**PROMPT:** The response must consist of the lines below from the one with "First-principles data" through the one with "Answer: mean atoms-in-molecules (AIM) charge on K", exactly as they appear and with both ends kept.

Stored data entries
——————————

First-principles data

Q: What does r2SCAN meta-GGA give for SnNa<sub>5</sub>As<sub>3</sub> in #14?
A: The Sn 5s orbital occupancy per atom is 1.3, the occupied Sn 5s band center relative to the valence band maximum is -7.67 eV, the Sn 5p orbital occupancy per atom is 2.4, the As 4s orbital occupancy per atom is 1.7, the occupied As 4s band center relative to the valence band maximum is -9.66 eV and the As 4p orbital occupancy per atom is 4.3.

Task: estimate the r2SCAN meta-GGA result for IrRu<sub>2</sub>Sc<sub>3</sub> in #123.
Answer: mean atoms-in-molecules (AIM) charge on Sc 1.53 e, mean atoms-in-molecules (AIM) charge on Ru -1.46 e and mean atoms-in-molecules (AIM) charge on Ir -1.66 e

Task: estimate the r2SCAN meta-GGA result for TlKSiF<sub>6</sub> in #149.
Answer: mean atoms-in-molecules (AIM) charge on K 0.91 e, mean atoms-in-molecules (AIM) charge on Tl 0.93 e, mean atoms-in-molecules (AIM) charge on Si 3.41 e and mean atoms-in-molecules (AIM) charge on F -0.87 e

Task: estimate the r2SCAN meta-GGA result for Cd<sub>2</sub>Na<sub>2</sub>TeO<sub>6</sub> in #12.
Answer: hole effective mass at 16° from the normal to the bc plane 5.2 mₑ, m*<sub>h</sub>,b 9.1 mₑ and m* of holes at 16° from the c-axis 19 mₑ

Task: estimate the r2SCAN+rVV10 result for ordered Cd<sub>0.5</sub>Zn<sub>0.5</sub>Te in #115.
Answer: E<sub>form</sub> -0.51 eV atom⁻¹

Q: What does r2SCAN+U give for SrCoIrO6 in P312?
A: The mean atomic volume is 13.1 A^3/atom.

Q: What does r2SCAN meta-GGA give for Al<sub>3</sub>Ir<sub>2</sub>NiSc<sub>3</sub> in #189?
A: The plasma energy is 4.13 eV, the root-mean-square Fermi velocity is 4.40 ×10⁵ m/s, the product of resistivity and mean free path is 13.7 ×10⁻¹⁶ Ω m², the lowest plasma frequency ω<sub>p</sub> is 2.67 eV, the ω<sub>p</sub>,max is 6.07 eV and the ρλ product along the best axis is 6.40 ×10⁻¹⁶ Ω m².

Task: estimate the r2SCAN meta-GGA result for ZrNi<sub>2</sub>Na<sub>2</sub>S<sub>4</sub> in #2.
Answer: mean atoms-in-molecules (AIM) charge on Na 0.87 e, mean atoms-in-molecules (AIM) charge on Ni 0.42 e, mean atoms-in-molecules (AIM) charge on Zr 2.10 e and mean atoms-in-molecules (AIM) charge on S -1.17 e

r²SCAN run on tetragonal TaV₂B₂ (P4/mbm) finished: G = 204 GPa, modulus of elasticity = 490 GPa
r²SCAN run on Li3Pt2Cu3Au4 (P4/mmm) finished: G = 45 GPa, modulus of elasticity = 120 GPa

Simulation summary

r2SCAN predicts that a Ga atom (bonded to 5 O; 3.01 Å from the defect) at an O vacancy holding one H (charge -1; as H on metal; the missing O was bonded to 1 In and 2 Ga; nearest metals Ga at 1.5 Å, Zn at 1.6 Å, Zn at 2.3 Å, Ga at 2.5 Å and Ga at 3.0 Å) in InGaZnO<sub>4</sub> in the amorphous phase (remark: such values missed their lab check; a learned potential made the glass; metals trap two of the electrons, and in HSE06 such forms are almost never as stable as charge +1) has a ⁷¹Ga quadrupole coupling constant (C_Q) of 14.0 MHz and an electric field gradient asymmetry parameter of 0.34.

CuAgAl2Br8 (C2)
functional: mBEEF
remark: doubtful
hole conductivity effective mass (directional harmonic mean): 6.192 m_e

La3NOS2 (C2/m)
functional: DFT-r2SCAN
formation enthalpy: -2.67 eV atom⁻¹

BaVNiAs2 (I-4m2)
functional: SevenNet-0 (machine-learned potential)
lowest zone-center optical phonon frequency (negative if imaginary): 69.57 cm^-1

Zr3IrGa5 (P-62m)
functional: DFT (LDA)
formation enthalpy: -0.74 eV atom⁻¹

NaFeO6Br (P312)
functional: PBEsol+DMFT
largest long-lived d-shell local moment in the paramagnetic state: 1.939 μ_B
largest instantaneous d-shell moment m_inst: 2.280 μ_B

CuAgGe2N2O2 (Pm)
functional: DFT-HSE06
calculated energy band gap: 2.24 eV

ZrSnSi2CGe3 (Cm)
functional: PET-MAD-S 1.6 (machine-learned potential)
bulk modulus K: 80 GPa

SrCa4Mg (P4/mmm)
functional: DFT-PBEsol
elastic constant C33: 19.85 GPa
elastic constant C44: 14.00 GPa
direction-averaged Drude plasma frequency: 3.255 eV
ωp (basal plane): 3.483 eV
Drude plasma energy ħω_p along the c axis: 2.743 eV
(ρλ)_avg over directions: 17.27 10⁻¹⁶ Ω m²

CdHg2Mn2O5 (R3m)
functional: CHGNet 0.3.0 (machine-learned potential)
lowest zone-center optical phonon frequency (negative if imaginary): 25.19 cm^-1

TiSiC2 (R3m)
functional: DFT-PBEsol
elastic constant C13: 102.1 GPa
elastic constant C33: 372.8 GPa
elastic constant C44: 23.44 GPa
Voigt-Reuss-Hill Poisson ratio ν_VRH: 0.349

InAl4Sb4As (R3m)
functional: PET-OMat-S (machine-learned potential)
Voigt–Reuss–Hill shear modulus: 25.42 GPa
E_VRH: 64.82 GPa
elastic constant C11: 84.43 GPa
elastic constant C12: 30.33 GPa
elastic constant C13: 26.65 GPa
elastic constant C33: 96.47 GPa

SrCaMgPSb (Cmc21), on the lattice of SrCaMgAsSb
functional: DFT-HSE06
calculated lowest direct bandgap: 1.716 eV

——————————

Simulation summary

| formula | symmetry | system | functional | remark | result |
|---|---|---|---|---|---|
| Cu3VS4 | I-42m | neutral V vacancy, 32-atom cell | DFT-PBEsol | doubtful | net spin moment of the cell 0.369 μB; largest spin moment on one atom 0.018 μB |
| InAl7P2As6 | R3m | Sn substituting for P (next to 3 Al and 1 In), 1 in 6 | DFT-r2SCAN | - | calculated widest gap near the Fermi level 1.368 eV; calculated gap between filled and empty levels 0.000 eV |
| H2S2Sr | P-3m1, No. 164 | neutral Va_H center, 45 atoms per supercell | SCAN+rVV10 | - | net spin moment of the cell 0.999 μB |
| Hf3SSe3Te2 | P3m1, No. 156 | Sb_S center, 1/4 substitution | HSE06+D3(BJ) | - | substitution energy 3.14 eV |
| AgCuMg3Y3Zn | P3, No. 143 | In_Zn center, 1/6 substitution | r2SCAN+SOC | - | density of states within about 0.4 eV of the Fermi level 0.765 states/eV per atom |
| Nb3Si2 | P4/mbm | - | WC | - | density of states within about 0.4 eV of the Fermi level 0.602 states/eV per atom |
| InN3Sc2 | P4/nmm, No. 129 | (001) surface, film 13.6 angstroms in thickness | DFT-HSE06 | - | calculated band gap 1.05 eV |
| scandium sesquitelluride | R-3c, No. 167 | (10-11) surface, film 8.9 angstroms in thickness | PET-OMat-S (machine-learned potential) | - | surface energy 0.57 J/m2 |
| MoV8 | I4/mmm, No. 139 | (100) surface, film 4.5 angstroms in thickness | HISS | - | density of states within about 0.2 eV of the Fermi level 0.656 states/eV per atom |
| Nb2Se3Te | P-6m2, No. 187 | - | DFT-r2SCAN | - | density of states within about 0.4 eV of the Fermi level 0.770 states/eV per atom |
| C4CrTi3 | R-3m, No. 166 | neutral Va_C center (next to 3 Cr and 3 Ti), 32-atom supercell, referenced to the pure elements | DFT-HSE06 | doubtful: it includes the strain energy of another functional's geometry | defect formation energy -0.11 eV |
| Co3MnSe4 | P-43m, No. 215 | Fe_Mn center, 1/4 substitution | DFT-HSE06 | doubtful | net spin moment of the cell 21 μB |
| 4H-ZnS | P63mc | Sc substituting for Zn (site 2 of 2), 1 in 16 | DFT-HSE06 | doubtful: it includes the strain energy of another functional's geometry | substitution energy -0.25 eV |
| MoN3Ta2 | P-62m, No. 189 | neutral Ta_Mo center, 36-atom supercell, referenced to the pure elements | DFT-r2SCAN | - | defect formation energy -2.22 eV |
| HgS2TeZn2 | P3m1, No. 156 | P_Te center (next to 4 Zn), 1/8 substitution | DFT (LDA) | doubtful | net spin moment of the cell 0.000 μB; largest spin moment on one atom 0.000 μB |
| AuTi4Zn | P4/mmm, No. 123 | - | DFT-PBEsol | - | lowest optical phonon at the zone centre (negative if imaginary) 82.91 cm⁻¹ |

——————————

**ANSWER SECTION:**
First-principles data

Q: What does r2SCAN meta-GGA give for SnNa<sub>5</sub>As<sub>3</sub> in #14?
A: The Sn 5s orbital occupancy per atom is 1.3, the occupied Sn 5s band center relative to the valence band maximum is -7.67 eV, the Sn 5p orbital occupancy per atom is 2.4, the As 4s orbital occupancy per atom is 1.7, the occupied As 4s band center relative to the valence band maximum is -9.66 eV and the As 4p orbital occupancy per atom is 4.3.

Task: estimate the r2SCAN meta-GGA result for IrRu<sub>2</sub>Sc<sub>3</sub> in #123.
Answer: mean atoms-in-molecules (AIM) charge on Sc 1.53 e, mean atoms-in-molecules (AIM) charge on Ru -1.46 e and mean atoms-in-molecules (AIM) charge on Ir -1.66 e

Task: estimate the r2SCAN meta-GGA result for TlKSiF<sub>6</sub> in #149.
Answer: mean atoms-in-molecules (AIM) charge on K 0.91 e, mean atoms-in-molecules (AIM) charge on Tl 0.93 e, mean atoms-in-molecules (AIM) charge on Si 3.41 e and mean atoms-in-molecules (AIM) charge on F -0.87 e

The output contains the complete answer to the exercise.